# YOUR INSTRUCTIONS
Lines from the start of the data through the line containing "r²SCAN ΔSCF predicts" must be given again exactly. Leave the others out.

# EXTRACTED INFORMATION
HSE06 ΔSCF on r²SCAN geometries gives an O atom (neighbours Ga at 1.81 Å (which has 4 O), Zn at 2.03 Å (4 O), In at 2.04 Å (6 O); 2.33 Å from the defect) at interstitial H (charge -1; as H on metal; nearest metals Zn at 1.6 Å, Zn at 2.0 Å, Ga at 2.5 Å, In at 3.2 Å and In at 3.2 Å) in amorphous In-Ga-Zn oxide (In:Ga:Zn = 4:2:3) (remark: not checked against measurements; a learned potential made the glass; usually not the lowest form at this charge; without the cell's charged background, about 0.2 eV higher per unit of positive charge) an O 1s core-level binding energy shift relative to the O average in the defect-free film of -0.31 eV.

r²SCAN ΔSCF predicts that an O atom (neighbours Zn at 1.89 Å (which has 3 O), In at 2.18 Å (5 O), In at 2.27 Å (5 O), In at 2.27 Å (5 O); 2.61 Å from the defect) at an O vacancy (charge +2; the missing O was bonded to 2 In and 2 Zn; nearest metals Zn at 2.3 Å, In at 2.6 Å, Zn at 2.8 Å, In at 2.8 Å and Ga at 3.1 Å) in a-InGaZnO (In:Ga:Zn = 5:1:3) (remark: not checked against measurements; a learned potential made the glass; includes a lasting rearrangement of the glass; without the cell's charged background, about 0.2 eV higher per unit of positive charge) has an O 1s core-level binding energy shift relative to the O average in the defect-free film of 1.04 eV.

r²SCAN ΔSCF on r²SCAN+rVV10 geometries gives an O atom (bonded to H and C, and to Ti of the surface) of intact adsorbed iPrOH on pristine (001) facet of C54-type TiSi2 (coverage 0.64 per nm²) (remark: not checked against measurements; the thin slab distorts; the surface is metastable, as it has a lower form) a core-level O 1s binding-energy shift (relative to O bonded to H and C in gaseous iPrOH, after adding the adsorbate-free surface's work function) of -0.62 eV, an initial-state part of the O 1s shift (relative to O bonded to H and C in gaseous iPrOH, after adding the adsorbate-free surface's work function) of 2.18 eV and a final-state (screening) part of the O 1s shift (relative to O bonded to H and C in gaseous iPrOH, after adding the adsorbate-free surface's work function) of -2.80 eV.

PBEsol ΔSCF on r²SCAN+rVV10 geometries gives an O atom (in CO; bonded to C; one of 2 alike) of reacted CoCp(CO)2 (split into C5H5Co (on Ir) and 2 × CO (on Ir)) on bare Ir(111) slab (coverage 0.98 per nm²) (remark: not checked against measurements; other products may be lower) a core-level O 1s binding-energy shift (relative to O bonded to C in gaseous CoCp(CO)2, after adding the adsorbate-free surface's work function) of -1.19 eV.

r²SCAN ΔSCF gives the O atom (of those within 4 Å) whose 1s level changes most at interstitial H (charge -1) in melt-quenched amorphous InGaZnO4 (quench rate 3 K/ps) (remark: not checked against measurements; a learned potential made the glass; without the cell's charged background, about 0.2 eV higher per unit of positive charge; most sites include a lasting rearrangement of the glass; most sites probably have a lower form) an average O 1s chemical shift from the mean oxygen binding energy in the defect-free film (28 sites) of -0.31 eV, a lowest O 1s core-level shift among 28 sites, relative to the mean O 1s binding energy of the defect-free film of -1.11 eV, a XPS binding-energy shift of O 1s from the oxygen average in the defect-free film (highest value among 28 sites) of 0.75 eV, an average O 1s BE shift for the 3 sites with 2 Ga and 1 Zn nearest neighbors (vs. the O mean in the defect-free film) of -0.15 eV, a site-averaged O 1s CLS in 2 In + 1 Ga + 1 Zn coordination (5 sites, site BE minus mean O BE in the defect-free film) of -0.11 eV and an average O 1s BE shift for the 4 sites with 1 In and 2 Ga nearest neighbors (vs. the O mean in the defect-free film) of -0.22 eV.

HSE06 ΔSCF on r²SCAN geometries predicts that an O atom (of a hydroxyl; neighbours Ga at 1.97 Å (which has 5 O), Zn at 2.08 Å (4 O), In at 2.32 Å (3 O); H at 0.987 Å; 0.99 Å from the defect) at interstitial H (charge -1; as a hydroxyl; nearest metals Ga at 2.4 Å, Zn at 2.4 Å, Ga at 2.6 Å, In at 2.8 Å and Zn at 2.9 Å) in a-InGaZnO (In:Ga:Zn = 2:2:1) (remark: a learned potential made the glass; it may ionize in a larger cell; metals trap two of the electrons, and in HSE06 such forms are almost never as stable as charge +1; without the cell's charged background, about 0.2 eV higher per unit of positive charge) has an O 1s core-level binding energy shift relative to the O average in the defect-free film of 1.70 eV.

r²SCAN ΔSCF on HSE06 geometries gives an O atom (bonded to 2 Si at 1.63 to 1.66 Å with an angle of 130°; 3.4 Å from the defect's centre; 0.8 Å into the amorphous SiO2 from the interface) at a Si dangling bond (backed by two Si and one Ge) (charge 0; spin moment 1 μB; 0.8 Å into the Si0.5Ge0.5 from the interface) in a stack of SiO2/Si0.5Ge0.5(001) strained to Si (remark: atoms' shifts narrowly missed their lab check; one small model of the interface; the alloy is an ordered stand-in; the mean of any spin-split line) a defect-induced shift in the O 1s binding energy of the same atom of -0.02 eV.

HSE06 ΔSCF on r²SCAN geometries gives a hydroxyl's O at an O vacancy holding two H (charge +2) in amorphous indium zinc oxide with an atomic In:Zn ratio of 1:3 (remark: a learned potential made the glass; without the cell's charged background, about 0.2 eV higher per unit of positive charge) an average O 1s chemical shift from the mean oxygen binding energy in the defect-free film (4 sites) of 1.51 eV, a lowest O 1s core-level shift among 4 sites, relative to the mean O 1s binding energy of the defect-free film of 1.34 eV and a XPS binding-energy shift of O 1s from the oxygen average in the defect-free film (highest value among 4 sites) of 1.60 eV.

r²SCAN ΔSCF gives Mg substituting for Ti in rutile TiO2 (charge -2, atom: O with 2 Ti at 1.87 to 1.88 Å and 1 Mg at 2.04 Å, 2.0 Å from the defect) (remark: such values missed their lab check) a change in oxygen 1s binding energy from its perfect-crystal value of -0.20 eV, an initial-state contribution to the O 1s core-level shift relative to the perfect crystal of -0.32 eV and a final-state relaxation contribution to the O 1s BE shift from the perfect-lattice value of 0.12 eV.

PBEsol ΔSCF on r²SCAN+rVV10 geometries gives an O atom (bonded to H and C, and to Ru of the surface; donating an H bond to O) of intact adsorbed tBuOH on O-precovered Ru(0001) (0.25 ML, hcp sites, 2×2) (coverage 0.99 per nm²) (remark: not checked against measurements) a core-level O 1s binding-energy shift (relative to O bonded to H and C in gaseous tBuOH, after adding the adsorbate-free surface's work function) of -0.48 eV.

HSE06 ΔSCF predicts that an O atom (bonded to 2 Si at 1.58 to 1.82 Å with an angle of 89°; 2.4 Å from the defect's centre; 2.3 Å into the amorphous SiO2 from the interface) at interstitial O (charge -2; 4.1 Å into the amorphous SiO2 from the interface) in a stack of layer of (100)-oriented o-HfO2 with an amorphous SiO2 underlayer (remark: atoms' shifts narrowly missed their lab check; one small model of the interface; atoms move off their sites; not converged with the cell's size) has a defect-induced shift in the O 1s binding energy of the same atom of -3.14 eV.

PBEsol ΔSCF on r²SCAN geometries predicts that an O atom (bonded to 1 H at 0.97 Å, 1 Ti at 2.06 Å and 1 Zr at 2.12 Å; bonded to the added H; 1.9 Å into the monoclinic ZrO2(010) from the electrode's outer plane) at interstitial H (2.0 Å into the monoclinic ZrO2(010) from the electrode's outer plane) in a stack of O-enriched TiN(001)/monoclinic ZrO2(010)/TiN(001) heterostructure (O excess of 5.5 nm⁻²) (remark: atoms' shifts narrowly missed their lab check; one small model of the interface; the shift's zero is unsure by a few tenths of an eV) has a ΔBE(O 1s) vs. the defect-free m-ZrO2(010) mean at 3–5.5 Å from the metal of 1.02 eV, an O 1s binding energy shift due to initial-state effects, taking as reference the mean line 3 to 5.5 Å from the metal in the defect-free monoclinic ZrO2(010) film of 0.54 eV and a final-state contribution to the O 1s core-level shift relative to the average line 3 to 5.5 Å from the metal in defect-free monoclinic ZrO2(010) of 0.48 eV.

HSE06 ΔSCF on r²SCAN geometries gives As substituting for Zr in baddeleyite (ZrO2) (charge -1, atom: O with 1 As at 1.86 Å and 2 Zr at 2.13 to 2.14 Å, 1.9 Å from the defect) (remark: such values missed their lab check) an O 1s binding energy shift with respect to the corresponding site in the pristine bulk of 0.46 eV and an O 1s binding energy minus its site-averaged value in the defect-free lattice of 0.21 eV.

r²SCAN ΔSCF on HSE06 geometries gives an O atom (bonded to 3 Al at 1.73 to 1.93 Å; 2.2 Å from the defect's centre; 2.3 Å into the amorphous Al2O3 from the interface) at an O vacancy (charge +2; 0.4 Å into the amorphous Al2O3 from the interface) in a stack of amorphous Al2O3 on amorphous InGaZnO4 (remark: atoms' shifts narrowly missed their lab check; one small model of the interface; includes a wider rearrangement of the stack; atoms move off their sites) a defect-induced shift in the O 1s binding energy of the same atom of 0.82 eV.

# SOLVED PROBLEM
HSE06 ΔSCF on r²SCAN geometries gives an O atom (neighbours Ga at 1.81 Å (which has 4 O), Zn at 2.03 Å (4 O), In at 2.04 Å (6 O); 2.33 Å from the defect) at interstitial H (charge -1; as H on metal; nearest metals Zn at 1.6 Å, Zn at 2.0 Å, Ga at 2.5 Å, In at 3.2 Å and In at 3.2 Å) in amorphous In-Ga-Zn oxide (In:Ga:Zn = 4:2:3) (remark: not checked against measurements; a learned potential made the glass; usually not the lowest form at this charge; without the cell's charged background, about 0.2 eV higher per unit of positive charge) an O 1s core-level binding energy shift relative to the O average in the defect-free film of -0.31 eV.

r²SCAN ΔSCF predicts that an O atom (neighbours Zn at 1.89 Å (which has 3 O), In at 2.18 Å (5 O), In at 2.27 Å (5 O), In at 2.27 Å (5 O); 2.61 Å from the defect) at an O vacancy (charge +2; the missing O was bonded to 2 In and 2 Zn; nearest metals Zn at 2.3 Å, In at 2.6 Å, Zn at 2.8 Å, In at 2.8 Å and Ga at 3.1 Å) in a-InGaZnO (In:Ga:Zn = 5:1:3) (remark: not checked against measurements; a learned potential made the glass; includes a lasting rearrangement of the glass; without the cell's charged background, about 0.2 eV higher per unit of positive charge) has an O 1s core-level binding energy shift relative to the O average in the defect-free film of 1.04 eV.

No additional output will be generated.